Goal of the exercise: The task calls for each line of the records below in which the word "from" appears.

Data under study:
────

PET-OMAD-S (machine-learned potential) gives a neutral Ta vacancy in TaWSSe3 in P3m1 (24-atom cell, from the pure elements) (remark: doubtful: it includes the strain energy of another functional's geometry) a formation enthalpy of 4.18 eV.
PBEsol gives a neutral Ga-on-Sb antisite in GaSb in P3m1 (36-site supercell, μ_Ga at the Ga-rich limit) (remark: doubtful: it includes the strain energy of another functional's geometry) a formation enthalpy of 0.79 eV.
PBE predicts that a neutral Cd interstitial in ordered Cd₀.₅Zn₀.₅Se in Pmc2₁ (32-atom cell, chemical potentials of the pure elements) (remark: doubtful) has a formation enthalpy of 1.95 eV.
SevenNet-l3i5 (machine-learned potential) gives a neutral Te-on-Sb antisite (site 3 of 4) in ordered Sb₂Se₀.₅Te₂.₅ in P1 (30-atom cell, chemical potentials of the pure elements) a formation enthalpy of 0.57 eV.
PET-OMAD-S (machine-learned potential) gives a neutral vacant Sn site in cubic perovskite PbSnO₃ (40-atom cell, chemical potentials of the pure elements) a formation enthalpy of 9.35 eV.
MACE-MPA-0 (machine-learned potential) gives a neutral vacant Ca site in NaCl-type CaTe (32-site supercell, μ_Te at the Te-rich limit) a formation enthalpy of 0.63 eV.
PBEsol predicts that a neutral N vacancy (site 2 of 5) in Ga6N5As in P3m1 (36-atom cell, from the pure elements) has a formation enthalpy of 1.53 eV.
LDA gives a neutral vacant Ta site (next to 6 Si, 2 Ta and 4 W) in Ta₂WTiSi₄ in Pmm2 (32-atom cell, chemical potentials of the pure elements) (remark: doubtful: it includes the strain energy of another functional's geometry) a formation enthalpy of 2.67 eV.
PET-OMat-S (machine-learned potential) predicts that a neutral Mo-on-W antisite (next to 8 W) in ordered W₀.₆Mo₀.₄ in I4/mmm (25-site supercell, μ_W at the W-rich limit) has a formation enthalpy of -0.02 eV.
PBE gives a neutral La-on-Y antisite (next to 12 Al and 4 Y) in LaY₃Al₈ in P4̄m2 (24-atom cell, chemical potentials of the pure elements) a formation enthalpy of 0.23 eV.
PBE gives a neutral Ge vacancy in Ti5Ge3 in P63/mcm (32-atom cell, Ge-rich) (remark: doubtful: it includes the strain energy of another functional's geometry) a formation enthalpy of 3.55 eV.
PBE+D3(BJ) gives a neutral vacant Nb site in NbSnS₄ in P3m1 (24-atom cell, chemical potentials of the pure elements) a formation enthalpy of 4.71 eV.
AM05 gives a neutral vacant S site in CdZnSSe in R3m (28-atom cell, chemical potentials of the pure elements) (remark: doubtful: it includes the strain energy of another functional's geometry) a formation enthalpy of 2.28 eV.
PET-OMat-S (machine-learned potential) predicts that a neutral Cd interstitial in defect chalcopyrite CdAl2Se4 in I-4 (35-atom cell, from the pure elements) has a formation enthalpy of 1.81 eV.
PBE predicts that a neutral As-on-Ga antisite in GaAl₃As₃Sb in R3m (32-atom cell, chemical potentials of the pure elements) (remark: doubtful: it includes the strain energy of another functional's geometry) has a formation enthalpy of 1.69 eV.
PBEsol gives a neutral Ir-on-Re antisite in Hf₂ReIr in Fm3̄m (32-atom cell, chemical potentials of the pure elements) a formation enthalpy of -0.62 eV.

Computed values

* Rh2Ni3 in R-3m: DFT-r2SCAN lattice constant a 2.603 Å, lattice constant c 31.05 Å, density 10.44 g/cm³, mean distance to the nearest neighbour 2.533 Å, shortest distance between two atoms 2.461 Å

────

Written reply:
PET-OMAD-S (machine-learned potential) gives a neutral Ta vacancy in TaWSSe3 in P3m1 (24-atom cell, from the pure elements) (remark: doubtful: it includes the strain energy of another functional's geometry) a formation enthalpy of 4.18 eV.
PBEsol predicts that a neutral N vacancy (site 2 of 5) in Ga6N5As in P3m1 (36-atom cell, from the pure elements) has a formation enthalpy of 1.53 eV.
PET-OMat-S (machine-learned potential) predicts that a neutral Cd interstitial in defect chalcopyrite CdAl2Se4 in I-4 (35-atom cell, from the pure elements) has a formation enthalpy of 1.81 eV.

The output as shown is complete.